=== WHAT YOU ARE ASKED TO DO ===
Scan the listing for the word "under", and copy out each line where it is found.

=== GIVEN DATA ===
BEGIN
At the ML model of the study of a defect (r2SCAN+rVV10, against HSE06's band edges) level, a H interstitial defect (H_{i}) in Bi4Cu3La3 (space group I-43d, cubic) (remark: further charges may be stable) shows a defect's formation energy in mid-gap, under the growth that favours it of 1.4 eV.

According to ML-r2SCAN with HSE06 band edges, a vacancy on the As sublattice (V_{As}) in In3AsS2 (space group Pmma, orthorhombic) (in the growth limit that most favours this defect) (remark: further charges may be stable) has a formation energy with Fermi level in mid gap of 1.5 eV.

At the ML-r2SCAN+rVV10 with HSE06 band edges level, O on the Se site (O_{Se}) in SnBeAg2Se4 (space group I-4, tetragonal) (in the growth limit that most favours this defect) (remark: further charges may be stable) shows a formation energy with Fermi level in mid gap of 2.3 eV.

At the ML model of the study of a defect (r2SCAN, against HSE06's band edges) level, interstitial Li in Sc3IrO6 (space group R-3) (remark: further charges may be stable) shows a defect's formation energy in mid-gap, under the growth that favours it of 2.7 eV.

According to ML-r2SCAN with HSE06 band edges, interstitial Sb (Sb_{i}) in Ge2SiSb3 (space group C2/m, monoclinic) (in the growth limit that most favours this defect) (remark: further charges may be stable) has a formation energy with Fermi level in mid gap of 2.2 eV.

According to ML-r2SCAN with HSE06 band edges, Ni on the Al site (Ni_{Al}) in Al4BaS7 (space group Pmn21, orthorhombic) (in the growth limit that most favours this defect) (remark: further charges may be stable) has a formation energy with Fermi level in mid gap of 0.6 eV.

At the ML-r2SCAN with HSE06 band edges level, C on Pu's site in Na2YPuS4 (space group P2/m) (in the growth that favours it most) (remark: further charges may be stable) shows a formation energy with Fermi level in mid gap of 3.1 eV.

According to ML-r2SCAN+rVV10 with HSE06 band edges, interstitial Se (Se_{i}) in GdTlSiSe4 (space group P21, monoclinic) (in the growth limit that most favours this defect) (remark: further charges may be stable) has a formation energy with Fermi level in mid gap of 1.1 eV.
END
=== TASK OUTPUT ===
At the ML model of the study of a defect (r2SCAN+rVV10, against HSE06's band edges) level, a H interstitial defect (H_{i}) in Bi4Cu3La3 (space group I-43d, cubic) (remark: further charges may be stable) shows a defect's formation energy in mid-gap, under the growth that favours it of 1.4 eV.
At the ML model of the study of a defect (r2SCAN, against HSE06's band edges) level, interstitial Li in Sc3IrO6 (space group R-3) (remark: further charges may be stable) shows a defect's formation energy in mid-gap, under the growth that favours it of 2.7 eV.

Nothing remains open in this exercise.